_AIM OF THE EXERCISE_
Give the number of lines in the data below containing the word "frequency", with no other text.

· · · · ·

First-principles data

According to HSE06+SOC, FeRuP4 in P2/m has a undoped carriers of each sign (600 K) of 1.9e+15 per cm³ and a undoped carriers of each sign (900 K) of 1.6e+17 per cm³.
At the r2SCAN+rVV10 level, CsEr6CI12 in R-3 shows a mean phonon frequency (Cs) of 39 cm-1, a mean phonon frequency (Er) of 104 cm-1, a mean phonon frequency (C) of 268 cm-1 and a mean phonon frequency (I) of 83 cm-1.
According to r2SCAN+rVV10, Ba2Sn3S8 in C2/m (600 K) has a frequency below which heat is carried (50%) of 32 cm-1 and a frequency below which heat is carried (90%) of 92 cm-1.
According to r2SCAN+SOC, p-type conduction in wurtzite MgTe has a Seebeck coefficient at 900 K (doping 1e+18 per cm³) of 700 μV/K, a Seebeck coefficient at 900 K (doping 1e+19 per cm³) of 502 μV/K, a Seebeck coefficient at 900 K (doping 1e+20 per cm³) of 306 μV/K and a Seebeck coefficient at 900 K (doping 1e+21 per cm³) of 131 μV/K.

· · · · ·

_RESULT_
2